Write every entry out again, unchanged.

• SOURCE RECORDS:
• • • • • • •

# Estimates from a network trained on simulations (not first-principles results)

Ge2Ta2O7 (C2/c, monoclinic) by ML-r²SCAN+U (remark: without LO-TO splitting) -> highest phonon wavenumber at q = 0 (without LO–TO splitting) 938 cm-1
ZrO2 with a Ru3Be metal gate by ML-r²SCAN (remark: a learned potential made the glass) -> work per unit area to separate the interface without relaxation 2.51 J/m^2
Ge7S12F4 (P-4, tetragonal), Sb replacing Ge (Sb(Ge)) by ML-r²SCAN with HSE06 band edges (remark: further charges may be stable) -> ε(+/0) − Ev 1.85 eV
R-3c Cr2O3(0001) on Fd-3m ZnAl2O4(110) by ML-r²SCAN+rVV10 with HSE06 band edges -> valence band offset of Cr2O3 with respect to ZnAl2O4 1.04 eV
Hf3Ni4Ga4 (Immm, orthorhombic), (001) slab by ML-r²SCAN -> electron work function 4.26 eV
Al4BeO7 (Pmn21, orthorhombic) by ML-r²SCAN (remark: without LO-TO splitting) -> highest phonon wavenumber at q = 0 (without LO–TO splitting) 1043 cm-1
Gd5La3O12 (I212121, orthorhombic), (011) slab by ML-r²SCAN -> surface energy per unit area 1.13 J/m^2
Ca2BaTeO6 (P21/c, monoclinic), (10-1) slab by ML-r²SCAN -> ionization potential 5.15 eV
Te2O3F2 (P-1, triclinic), N replacing Te (N(Te)), at the chemical potential limit most favorable to the defect by ML-r²SCAN+rVV10 with HSE06 band edges (remark: further charges may be stable) -> energy of defect formation with the Fermi level at the gap centre 3.62 eV
Li3Y2InF12 (C2/c, monoclinic), neutral missing Y atom (v(Y)), μ_Y at the Y-rich limit by ML-r²SCAN -> defect formation enthalpy ΔHf 16.49 eV
LiAgCdSnSe4 (I-4) by ML-r²SCAN (remark: without LO-TO splitting) -> highest phonon wavenumber at q = 0 (without LO–TO splitting) 317 cm-1
amorphous Ga0.8Nd0.2O1.5 on 4H-SiC by ML-r²SCAN with hybrid band edges (remark: a learned potential made the glass; this method failed a lab check; 4f levels left out) -> electron injection barrier -0.59 eV
Bi2BaO4 (P4/ncc), (001) surface by ML-r²SCAN -> ionization potential 4.55 eV
Cu(111)/MoS2 monolayer by ML-r²SCAN+rVV10 -> energy per unit area to separate the interface into unrelaxed slabs 1.00 J/m^2
Cu2NiZn3 (Immm, orthorhombic), (132) slab by ML-r²SCAN -> surface energy per unit area 1.38 J/m^2
Si0.65625Ge0.21875Sn0.125/Si0.5Ge0.5 heterojunction grown on Si0.75Ge0.25(001) by ML-HSE06 with spin–orbit coupling (remark: this method failed a lab check) -> conduction band offset of Si0.5Ge0.5 with respect to Si0.65625Ge0.21875Sn0.125 0.13 eV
monoclinic Mg2Na3NpS6 (space group C2/m) | ML-DFT (r2SCAN) | valence-band hole effective mass 8.0 m_0
Pt2SnS6 (space group C2/m), S vacancy | ML-r2SCAN+rVV10 with HSE06 band edges (remark: further charges may be stable) | transition level ε(+/0) measured from the VBM 0.93 eV
K2CuTaS4 (space group Fddd) | ML-r2SCAN+rVV10 | valence-band hole effective mass 2.43 m_0
hexagonal BLuO3 (space group P63cm) | ML-hybrid DFT (HSE06) | static dielectric constant 9.4
Ge6Sb5Se89 glass | ML-r2SCAN+rVV10 (remark: a learned potential made the glass) | tensile modulus 12.6 GPa
orthorhombic GeTe (space group Pnma), Ge-on-Te antisite, in the growth that favours it most | ML-r2SCAN+rVV10 with HSE06 band edges (remark: further charges may be stable) | ΔHf (EF = E_VBM + Eg/2) 1.13 eV
orthorhombic Mg2O4Pb (space group Pnma), O-on-Pb antisite | ML-r2SCAN with HSE06 band edges (remark: further charges may be stable) | transition level ε(0/-) measured from the VBM 2.13 eV
orthorhombic AsK2Te2 (space group Pnma), at 300 K | ML-r2SCAN+rVV10 | kL (no isotope scattering) 0.39 W/(m·K)
Sc2HfO5 (space group C2/c), (20-1) surface, from the bulk band edges | ML-hybrid DFT (HSE06) | ionization energy 7.84 eV
BaAu2SnSe4 (space group P4/mbm), temperature: 300 | ML-r2SCAN+rVV10 | isotropic average of the lattice thermal conductivity tensor at 300 K without isotopic disorder (phonon Boltzmann equation, r2SCAN meta-GGA) 0.90 W/(m·K)
glassy Co86Hf4B10 | ML-DFT (r2SCAN) (remark: a learned potential made the glass) | mass per unit volume 9.13 g/cm3
triclinic Al5BS9 (space group P-1), S-on-B antisite, in the growth that favours it most | ML-r2SCAN with HSE06 band edges (remark: further charges may be stable) | ΔHf (EF = E_VBM + Eg/2) 2.02 eV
Estimates, from a fitted model

compound | ML-estimated bulk modulus [gigapascals]
BC is 229
BaGeSe3 is 27.8
YTiGe3 (P63/mmc) is 98
CrSbSeBr4 is 16.7
GdAgIr is 123
Ta0.95Nb0.05N0.927 is 338
Er2Ge4N6C is 120
PrFeAsO0.84F0.16 is 95
Re0.4Ni0.6 is 271
RbTe2Cl5 is 15.1
BeSiO3 is 126
Sr2NiO2Ba2Se2 is 51
Cs6F4O is 21.6
La0.7Pr0.3F3 (P63/m) is 90
O7Pb2Tm2 is 166
FeTaS4 is 49.0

• • • • • • •

• SOLVED PROBLEM:
# Estimates from a network trained on simulations (not first-principles results)

Ge2Ta2O7 (C2/c, monoclinic) by ML-r²SCAN+U (remark: without LO-TO splitting) -> highest phonon wavenumber at q = 0 (without LO–TO splitting) 938 cm-1
ZrO2 with a Ru3Be metal gate by ML-r²SCAN (remark: a learned potential made the glass) -> work per unit area to separate the interface without relaxation 2.51 J/m^2
Ge7S12F4 (P-4, tetragonal), Sb replacing Ge (Sb(Ge)) by ML-r²SCAN with HSE06 band edges (remark: further charges may be stable) -> ε(+/0) − Ev 1.85 eV
R-3c Cr2O3(0001) on Fd-3m ZnAl2O4(110) by ML-r²SCAN+rVV10 with HSE06 band edges -> valence band offset of Cr2O3 with respect to ZnAl2O4 1.04 eV
Hf3Ni4Ga4 (Immm, orthorhombic), (001) slab by ML-r²SCAN -> electron work function 4.26 eV
Al4BeO7 (Pmn21, orthorhombic) by ML-r²SCAN (remark: without LO-TO splitting) -> highest phonon wavenumber at q = 0 (without LO–TO splitting) 1043 cm-1
Gd5La3O12 (I212121, orthorhombic), (011) slab by ML-r²SCAN -> surface energy per unit area 1.13 J/m^2
Ca2BaTeO6 (P21/c, monoclinic), (10-1) slab by ML-r²SCAN -> ionization potential 5.15 eV
Te2O3F2 (P-1, triclinic), N replacing Te (N(Te)), at the chemical potential limit most favorable to the defect by ML-r²SCAN+rVV10 with HSE06 band edges (remark: further charges may be stable) -> energy of defect formation with the Fermi level at the gap centre 3.62 eV
Li3Y2InF12 (C2/c, monoclinic), neutral missing Y atom (v(Y)), μ_Y at the Y-rich limit by ML-r²SCAN -> defect formation enthalpy ΔHf 16.49 eV
LiAgCdSnSe4 (I-4) by ML-r²SCAN (remark: without LO-TO splitting) -> highest phonon wavenumber at q = 0 (without LO–TO splitting) 317 cm-1
amorphous Ga0.8Nd0.2O1.5 on 4H-SiC by ML-r²SCAN with hybrid band edges (remark: a learned potential made the glass; this method failed a lab check; 4f levels left out) -> electron injection barrier -0.59 eV
Bi2BaO4 (P4/ncc), (001) surface by ML-r²SCAN -> ionization potential 4.55 eV
Cu(111)/MoS2 monolayer by ML-r²SCAN+rVV10 -> energy per unit area to separate the interface into unrelaxed slabs 1.00 J/m^2
Cu2NiZn3 (Immm, orthorhombic), (132) slab by ML-r²SCAN -> surface energy per unit area 1.38 J/m^2
Si0.65625Ge0.21875Sn0.125/Si0.5Ge0.5 heterojunction grown on Si0.75Ge0.25(001) by ML-HSE06 with spin–orbit coupling (remark: this method failed a lab check) -> conduction band offset of Si0.5Ge0.5 with respect to Si0.65625Ge0.21875Sn0.125 0.13 eV
monoclinic Mg2Na3NpS6 (space group C2/m) | ML-DFT (r2SCAN) | valence-band hole effective mass 8.0 m_0
Pt2SnS6 (space group C2/m), S vacancy | ML-r2SCAN+rVV10 with HSE06 band edges (remark: further charges may be stable) | transition level ε(+/0) measured from the VBM 0.93 eV
K2CuTaS4 (space group Fddd) | ML-r2SCAN+rVV10 | valence-band hole effective mass 2.43 m_0
hexagonal BLuO3 (space group P63cm) | ML-hybrid DFT (HSE06) | static dielectric constant 9.4
Ge6Sb5Se89 glass | ML-r2SCAN+rVV10 (remark: a learned potential made the glass) | tensile modulus 12.6 GPa
orthorhombic GeTe (space group Pnma), Ge-on-Te antisite, in the growth that favours it most | ML-r2SCAN+rVV10 with HSE06 band edges (remark: further charges may be stable) | ΔHf (EF = E_VBM + Eg/2) 1.13 eV
orthorhombic Mg2O4Pb (space group Pnma), O-on-Pb antisite | ML-r2SCAN with HSE06 band edges (remark: further charges may be stable) | transition level ε(0/-) measured from the VBM 2.13 eV
orthorhombic AsK2Te2 (space group Pnma), at 300 K | ML-r2SCAN+rVV10 | kL (no isotope scattering) 0.39 W/(m·K)
Sc2HfO5 (space group C2/c), (20-1) surface, from the bulk band edges | ML-hybrid DFT (HSE06) | ionization energy 7.84 eV
BaAu2SnSe4 (space group P4/mbm), temperature: 300 | ML-r2SCAN+rVV10 | isotropic average of the lattice thermal conductivity tensor at 300 K without isotopic disorder (phonon Boltzmann equation, r2SCAN meta-GGA) 0.90 W/(m·K)
glassy Co86Hf4B10 | ML-DFT (r2SCAN) (remark: a learned potential made the glass) | mass per unit volume 9.13 g/cm3
triclinic Al5BS9 (space group P-1), S-on-B antisite, in the growth that favours it most | ML-r2SCAN with HSE06 band edges (remark: further charges may be stable) | ΔHf (EF = E_VBM + Eg/2) 2.02 eV
Estimates, from a fitted model

compound | ML-estimated bulk modulus [gigapascals]
BC is 229
BaGeSe3 is 27.8
YTiGe3 (P63/mmc) is 98
CrSbSeBr4 is 16.7
GdAgIr is 123
Ta0.95Nb0.05N0.927 is 338
Er2Ge4N6C is 120
PrFeAsO0.84F0.16 is 95
Re0.4Ni0.6 is 271
RbTe2Cl5 is 15.1
BeSiO3 is 126
Sr2NiO2Ba2Se2 is 51
Cs6F4O is 21.6
La0.7Pr0.3F3 (P63/m) is 90
O7Pb2Tm2 is 166
FeTaS4 is 49.0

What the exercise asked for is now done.